**What the task asks:** Copy every line from the records that holds the word "structures".

**Record excerpts:**
Relaxed structures from a DFT study of gaseous GaH3; name: gallium trihydride

They can include metastable forms and fragments. An ion may have rearranged or come apart. Learned potentials proposed many of the starting structures.

The neutral form of GaH3 (1 Ga and 3 H atoms, singlet), relaxed in ωB97X-D3(BJ):
4
pbc="F F F"
Ga 0 -0.001 -0.001
H 0.303 0.946 -1.209
H 1.115 -0.302 1.056
H -1.418 -0.644 0.154

The cation of GaH3 (1 Ga and 3 H atoms, charge +1, doublet), relaxed in ωB97X-D3(BJ):
4
pbc="F F F"
Ga -0.341 0.082 -0.338
H 0.559 0.972 -1.187
H 1.179 -0.285 1.167
H -1.397 -0.769 0.358

The anion of GaH3 (1 Ga and 3 H atoms, charge -1, doublet), relaxed in ωB97X-D3(BJ):
4
pbc="F F F"
Ga -0.32 0.014 -0.09
H 0.351 1.383 -0.621
H 0.284 -1.298 -0.81
H -0.315 -0.099 1.521

Relaxed surfaces of RhNaZn6F28K10N2H8 (P1)

Miller indices refer to the conventional cell with roughly a = 8.1 Å, b = 8.1 Å, c = 11.0 Å, alpha = 79.3°, beta = 80.0°, gamma = 90.0°. A slab's termination, or an adsorbate's site, needn't be the most stable one. Unless it was free, the lattice is the bulk crystal's, which may come from another functional.

A (001) slab (28 F, 8 H, 10 K, 2 N, 1 Na, 1 Rh and 6 Zn atoms), relaxed in r2SCAN+rVV10 with the first 11 atoms held:
56
Lattice="8.0965 0 0 0.0232 8.133 0 0 0 25.6411" pbc="T T F"
F 1.741 7.971 10.877
K 3.8 8.093 12.645
K 3.807 4.044 12.692
K 7.821 4.042 12.676
K 7.812 8.075 12.687
F 5.747 1.95 12.822
F 5.82 6.115 12.756
F 1.749 5.996 12.891
F 1.835 2.081 12.97
F 5.833 4.016 14.721
F 1.688 0.013 14.788
H 4.22 0.095 7.91
H 2.801 0.912 8.477
F 1.747 2.004 8.452
N 3.478 0.085 8.601
H 2.96 7.329 8.565
F 5.914 2.087 8.663
F 5.911 5.933 8.668
F 1.795 6.062 8.677
K 7.823 0.006 8.898
K 3.785 3.982 8.883
K 7.881 3.978 8.873
H 3.926 0.162 9.516
Zn 5.802 1.999 10.624
Zn 5.8 6.061 10.601
Na 1.758 1.982 10.673
Zn 1.769 6.056 10.68
F 5.762 8.069 10.724
F 3.887 2.043 10.824
F 1.73 4.132 10.817
F 5.837 4.053 10.846
F 3.806 6.008 10.827
F 7.814 6.087 10.807
F 7.72 1.952 10.892
Zn 5.795 1.998 14.74
Zn 5.804 6.058 14.703
F 7.834 6.024 14.831
Zn 1.77 6.056 14.809
F 3.787 6.109 14.82
F 3.74 1.906 14.936
Rh 1.765 1.985 14.909
F 7.877 2.045 14.852
F 5.852 8.108 14.857
F 1.869 3.97 15.02
H 3.455 4.097 16.069
K 7.792 4.088 16.625
K 3.803 8.002 16.645
K 7.797 8.035 16.636
F 5.82 2.029 16.758
F 5.809 6.05 16.792
F 1.703 6.169 16.775
F 1.673 1.862 16.908
H 4.631 3.203 16.891
N 4.038 4.063 16.911
H 4.67 4.902 16.913
H 3.407 4.065 17.704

**Solved problem:**
Relaxed structures from a DFT study of gaseous GaH3; name: gallium trihydride
They can include metastable forms and fragments. An ion may have rearranged or come apart. Learned potentials proposed many of the starting structures.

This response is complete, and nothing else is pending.